### Exercise details
Extract from the entries below, exactly as given, only the lines from the line containing "ML-r²SCAN run on NbZnRh6" to the line containing "ML-HSE06 run on CeCuOTe", both lines included.
START Input
{"formula": "amorphous 56.3SiO2–14.9Ta2O5–28.7GeO2 (mol%)", "xc": "an ML model of a learned potential", "mass density (ρ) [g/cm3]": 3.70}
Estimates from a network trained on simulations for possibly hypothetical materials.

With ML-r²SCAN+rVV10 with HSE06 band edges, we obtain for ML MoSe2 on a Rh(111) electrode (remark: this method failed a lab check) a φBn of 0.92 eV.

Calculations on a Li2Rh3Al5(10-11) slab (space group R-3m) with ML-r2SCAN yield a r²SCAN adsorption energy of CH3 of 0.36 eV.

With ML-r²SCAN+rVV10, we obtain for ML GaS on an Y(0001) electrode an unrelaxed work of separation W_sep of 5.50 J/m2.

Calculations on MgHfCl6 (space group P-31c) with ML-r²SCAN+rVV10 yield a mh* of 3.9 mₑ.

With ML-r2SCAN, we obtain for SrSiGeIr6Os (space group Cm) a predicted energy band gap of 0.00 eV.

Calculations on Mg at the Tb position (Mg_Tb) in TbPO4 (space group I41/amd) with ML-r²SCAN with HSE06 band edges (remark: further charges may be stable; 4f levels left out) yield a (0/-1) level relative to the valence band maximum of 1.26 eV.

With ML-HSE06, we obtain for NaV2SbO8 (space group C2/m) an electronic contribution to the dielectric constant of 3.27.

With ML-r²SCAN+rVV10, we obtain for FeAl3Si2(001) deposited on CaGeN2(110) (remark: this method failed a lab check) an ideal work of separation (W_sep) of 2.66 J/m2.

Calculations on Ti2B9 (space group C2/m) with ML-r2SCAN yield a ΔEf of -0.42 eV/atom.

Calculations on Zn on the Ca site (Zn_Ca) in Zn3CaO4 (space group Pmn21) (under the most favorable growth conditions for the defect) with ML-r²SCAN with HSE06 band edges (remark: further charges may be stable) yield an energy of defect formation with the Fermi level at the gap centre of -0.15 eV.

Calculations on a F vacancy defect (Vac_F) in Sb3O4F (space group P21/c) with ML-r²SCAN with HSE06 band edges (remark: further charges may be stable) yield a (+1/0) level relative to the valence band maximum of 2.65 eV.

Calculations on a neutral Sr vacancy defect (Vac_Sr) in BaSrCu2S3 (space group P21/m) (Sr-rich chemical potentials) with ML-r2SCAN yield a defect formation enthalpy ΔHf of 5.04 eV.

With ML-r²SCAN+rVV10, we obtain for LaPO4(010) (monazite type) covered by Tl(0001) (remark: this method failed a lab check) a separation work of 0.36 J/m2.

Calculations on an In2MgO6(201) slab (space group P42/mnm) (from the bulk band edges) with ML-r2SCAN yield a valence band maximum below the vacuum level of 6.26 eV.

With an ML model of a learned potential, we obtain for Ge7Si11S82 glass (at.%) a volumetric mass density of 1.92 g/cc.

Calculations on Mg solute in Cu at 600 K with ML-r2SCAN yield a free energy of solute segregation to grain boundaries of -0.46 eV.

Output of a DFT surrogate for real and hypothetical materials (not simulated directly).

alpha-NaCoPO4 was studied in ML-r²SCAN+U, where its shear modulus equals 48.8 GPa.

Approximate values from a learned model for real and hypothetical materials (not first-principles results):

ML-r2SCAN+rVV10 run on Ni(111) on Ti2N(101) (anti-rutile structure) (remark: this method failed a lab check) finished: interfacial work of separation = 3.63 J/m²
ML-r²SCAN run on Li3Al4Ag9F24 in P-3c1 finished: m_h* = 22.9 mₑ
ML-r2SCAN and r2SCAN+rVV10 run on Mg3BeTe4 in P-43m finished: electronic part of the relative permittivity (ε_el) = 5.46
ML-r²SCAN run on SrAg2Y2 in I4/mmm, Ag and Y on each other's sites, charge: 0 finished: ΔE for site exchange of a nearby atom pair = 1.49 eV
ML-r²SCAN run on PSeS glass (atomic ratio P:Se:S = 13:60:27) (remark: a learned potential made the glass) finished: total dielectric constant (electronic + ionic) = 7.46
ML-r2SCAN+rVV10 run on monolayer WSi2N4 on Pb(111) finished: energy per unit area to separate the interface into unrelaxed slabs = 0.31 J/m²
ML-r2SCAN+rVV10 and HSE06 run on Ba(O2)Cl3 in P-1 finished: ε(0) = 8.2
ML-r²SCAN run on NbZnRh6 in P-6m2 finished: Drude plasma energy ħΩ_p = 4.61 eV
ML-r2SCAN+rVV10 run on Ba2MgIn3(22-1) surface in Cm finished: WF = 3.12 eV
ML-HSE06 run on HfNiO3 in Imm2 finished: predicted E_g = 4.07 eV
ML-r2SCAN+rVV10 run on Sr6Sb3O(110) surface in Cmc21 finished: γ_surf = 0.51 J/m²
ML-r2SCAN+rVV10 run on CoSi2(110) on top of Zr3Al3C5(0001) (remark: this method failed a lab check) finished: interfacial work of separation = 3.02 J/m²
ML-RPBE run on Li5CuZr(0001) surface in R3m finished: RPBE E_ad(CO) = -1.23 eV
an ML model of the study of adsorption in HSE06 (starting from r2SCAN's structures) run on Ga5IrSi3O15 in P-1, (001) surface finished: energy of hydrogen adsorption with the Heyd–Scuseria–Ernzerhof (HSE06) functional = -0.57 eV
ML-r²SCAN run on Al4Fe4Mo5O26 in Pc finished: ε(0) = 14.7
ML-r²SCAN run on Hf3Ti2Si3B(10-10) surface in P63/mcm finished: WF = 4.63 eV
ML-r2SCAN+rVV10 run on Ge11.1Ti8.5Ta8.2La4.9O67.2 glass (remark: a learned potential made the glass) finished: material density = 5.48 g/cm³
ML-r2SCAN+rVV10 run on ScPdSi in Pnma, (100) surface finished: WF = 2.80 eV
ML-r²SCAN run on RbGe3Al4(001) surface in P4/mmm finished: γ_surf = 0.27 J/m²
ML-r2SCAN+rVV10 run on CsLi3Tl3ZnBr15 in R3m finished: m_h* = 2.87 mₑ
ML-HSE06 run on CeCuOTe in P21/m finished: electronic part of the relative permittivity (ε_el) = 7.06
ML-r2SCAN+rVV10 run on ML SnSe2 supported on Cu(110) finished: energy per unit area to separate the interface into unrelaxed slabs = 3.69 J/m²
ML-r²SCAN run on Be7SiN6 in P42/nnm, at 300 kelvin finished: isotopically pure κ_ph = 29.9 W m-1 K-1
ML-r2SCAN+rVV10 run on amorphous Hf86Sc11Sr3 oxynitride with 50% N (remark: a learned potential made the glass) finished: E_form = -2.71 eV atom⁻¹
ML-HSE06 run on K2Be2FeH8 in Pbam, (100) surface, from the bulk band edges finished: valence band maximum below the vacuum level = 4.93 eV
ML-HSE06 run on LaY7Ga16As24 in Pm finished: ΔE_f = -0.76 eV atom⁻¹
ML-r²SCAN run on Ho4CrAu4S4 in P4/mmm finished: G = 34.4 GPa
ML-r2SCAN+U run on LaAlO3(211) surface in Pm-3m finished: γ_surf = 1.70 J/m²
ML-r²SCAN run on ZnMoO4(110) surface in F-43m finished: valence band maximum below the vacuum level = 8.27 eV
ML-r2SCAN+D3 run on GaGeAs glass (atomic ratio Ga:Ge:As = 4:81:15) (remark: a learned potential made the glass) finished: E_form = -0.15 eV atom⁻¹
ML-r²SCAN run on crystalline V3TaN4 on amorphous Al2O3 with 2 O/nm² between them (remark: a learned potential made the glass; this method failed a lab check) finished: gate electrode EWF = 4.34 eV
ML-r²SCAN run on F-terminated diamond(100)/ZrCr2 interface finished: interface energy = -1.83 J/m²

{"compound": "Rh2Mg2Y", "space_group": "I4/mmm, #139", "method": "ML-DFT-r2SCAN", "predicted band gap [eV]": 0.00}
{"compound": "Pt3P4", "space_group": "Pc, #7", "method": "ML-r2SCAN+rVV10", "shear modulus [GPa]": 107}
{"compound": "Pt(111) [Fm-3m]/CsCuO(110) [Cmcm] interface", "method": "ML-r2SCAN+rVV10 with HSE06 band edges", "remark": "this method failed a lab check", "electron barrier [eV]": 1.60}
{"compound": "ordered Mg0.5Cd0.5Te", "space_group": "P-4m2, #115", "system": "H_i center", "method": "an ML model of the study of a defect (r2SCAN+rVV10, against HSE06's band edges)", "remark": "further charges may be stable", "defect's formation energy in mid-gap, under the growth that favours it [eV]": 2.04}
{"compound": "amorphous Co41Zn59 alloy", "method": "ML-DFT-r2SCAN", "remark": "a learned potential made the glass; the modulus is about 15% above a fully relaxed glass's", "Young's modulus [GPa]": 100}
{"compound": "GaPd12La4", "space_group": "Im-3m, #229", "method": "ML-DFT-r2SCAN", "predicted band gap [eV]": 0.00}
{"compound": "YCuS2(100) [Pnma] on top of CaIr2P2(10-10) [P3221]", "method": "ML-r2SCAN+rVV10 with HSE06 band edges", "valence offset (film less substrate) [eV]": -1.46}
{"compound": "V2O3(SeO4)2", "space_group": "C2/c", "system": "Zr on V's site", "method": "ML-r2SCAN with HSE06 band edges", "remark": "further charges may be stable", "transition level above valence band (0/-1) [eV]": 2.32}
END Input
### Answer section
ML-r²SCAN run on NbZnRh6 in P-6m2 finished: Drude plasma energy ħΩ_p = 4.61 eV
ML-r2SCAN+rVV10 run on Ba2MgIn3(22-1) surface in Cm finished: WF = 3.12 eV
ML-HSE06 run on HfNiO3 in Imm2 finished: predicted E_g = 4.07 eV
ML-r2SCAN+rVV10 run on Sr6Sb3O(110) surface in Cmc21 finished: γ_surf = 0.51 J/m²
ML-r2SCAN+rVV10 run on CoSi2(110) on top of Zr3Al3C5(0001) (remark: this method failed a lab check) finished: interfacial work of separation = 3.02 J/m²
ML-RPBE run on Li5CuZr(0001) surface in R3m finished: RPBE E_ad(CO) = -1.23 eV
an ML model of the study of adsorption in HSE06 (starting from r2SCAN's structures) run on Ga5IrSi3O15 in P-1, (001) surface finished: energy of hydrogen adsorption with the Heyd–Scuseria–Ernzerhof (HSE06) functional = -0.57 eV
ML-r²SCAN run on Al4Fe4Mo5O26 in Pc finished: ε(0) = 14.7
ML-r²SCAN run on Hf3Ti2Si3B(10-10) surface in P63/mcm finished: WF = 4.63 eV
ML-r2SCAN+rVV10 run on Ge11.1Ti8.5Ta8.2La4.9O67.2 glass (remark: a learned potential made the glass) finished: material density = 5.48 g/cm³
ML-r2SCAN+rVV10 run on ScPdSi in Pnma, (100) surface finished: WF = 2.80 eV
ML-r²SCAN run on RbGe3Al4(001) surface in P4/mmm finished: γ_surf = 0.27 J/m²
ML-r2SCAN+rVV10 run on CsLi3Tl3ZnBr15 in R3m finished: m_h* = 2.87 mₑ
ML-HSE06 run on CeCuOTe in P21/m finished: electronic part of the relative permittivity (ε_el) = 7.06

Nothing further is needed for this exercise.